# Action item:
Pick every line from the data below that contains the string "machine" and copy it.
════════
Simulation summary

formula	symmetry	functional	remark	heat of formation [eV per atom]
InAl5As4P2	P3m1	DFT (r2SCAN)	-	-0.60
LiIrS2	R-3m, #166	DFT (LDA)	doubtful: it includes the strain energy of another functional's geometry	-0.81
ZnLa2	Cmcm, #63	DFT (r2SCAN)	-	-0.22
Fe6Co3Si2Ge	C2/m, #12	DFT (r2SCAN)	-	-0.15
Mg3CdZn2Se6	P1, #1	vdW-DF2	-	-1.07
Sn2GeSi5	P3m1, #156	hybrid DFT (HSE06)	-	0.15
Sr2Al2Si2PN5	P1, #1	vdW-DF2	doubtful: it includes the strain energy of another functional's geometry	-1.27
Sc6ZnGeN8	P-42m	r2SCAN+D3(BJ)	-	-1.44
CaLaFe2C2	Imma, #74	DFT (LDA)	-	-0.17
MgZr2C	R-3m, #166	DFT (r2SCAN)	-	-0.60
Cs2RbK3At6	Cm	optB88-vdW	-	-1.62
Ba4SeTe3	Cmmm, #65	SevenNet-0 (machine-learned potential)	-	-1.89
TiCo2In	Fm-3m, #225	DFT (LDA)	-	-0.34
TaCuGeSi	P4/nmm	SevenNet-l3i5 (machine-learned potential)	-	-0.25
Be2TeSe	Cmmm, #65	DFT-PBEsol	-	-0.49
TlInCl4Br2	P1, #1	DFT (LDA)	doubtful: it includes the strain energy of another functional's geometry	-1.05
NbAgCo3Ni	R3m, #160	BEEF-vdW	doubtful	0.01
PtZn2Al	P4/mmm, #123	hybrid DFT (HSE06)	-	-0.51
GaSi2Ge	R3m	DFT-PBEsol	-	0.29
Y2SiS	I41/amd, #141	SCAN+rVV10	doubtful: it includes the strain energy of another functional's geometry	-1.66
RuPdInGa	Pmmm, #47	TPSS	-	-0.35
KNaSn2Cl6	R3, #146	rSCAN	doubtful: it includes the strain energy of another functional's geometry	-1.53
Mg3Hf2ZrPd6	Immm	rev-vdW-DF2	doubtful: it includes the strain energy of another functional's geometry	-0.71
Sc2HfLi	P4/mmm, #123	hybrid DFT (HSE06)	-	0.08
════════
# Reply to the task:
Ba4SeTe3	Cmmm, #65	SevenNet-0 (machine-learned potential)	-	-1.89
TaCuGeSi	P4/nmm	SevenNet-l3i5 (machine-learned potential)	-	-0.25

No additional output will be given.